__TASK GOAL__
Type out the listing again, exactly, with every line included.

__RECORDED DATA__
Simulation summary

We ran vdW-DF2 on MoO₈ReV (space group P3m1, trigonal) and found that its formation energy is -2.26 eV/atom.
When LaPd (space group P2₁/m, monoclinic) is calculated with DFT-r2SCAN, the density of states within about 0.4 eV of the Fermi level is 0.747 states/eV per atom, the shear modulus (Hill average) is 18.25 GPa, the Young's modulus (Hill average) is 50.38 GPa, the Poisson's ratio (Hill average) is 0.380, the longitudinal speed of sound in a polycrystal is 3.447 km/s and the transverse speed of sound in a polycrystal is 1.515 km/s.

__RESPONSE TO THIS EXERCISE__
Simulation summary

We ran vdW-DF2 on MoO₈ReV (space group P3m1, trigonal) and found that its formation energy is -2.26 eV/atom.
When LaPd (space group P2₁/m, monoclinic) is calculated with DFT-r2SCAN, the density of states within about 0.4 eV of the Fermi level is 0.747 states/eV per atom, the shear modulus (Hill average) is 18.25 GPa, the Young's modulus (Hill average) is 50.38 GPa, the Poisson's ratio (Hill average) is 0.380, the longitudinal speed of sound in a polycrystal is 3.447 km/s and the transverse speed of sound in a polycrystal is 1.515 km/s.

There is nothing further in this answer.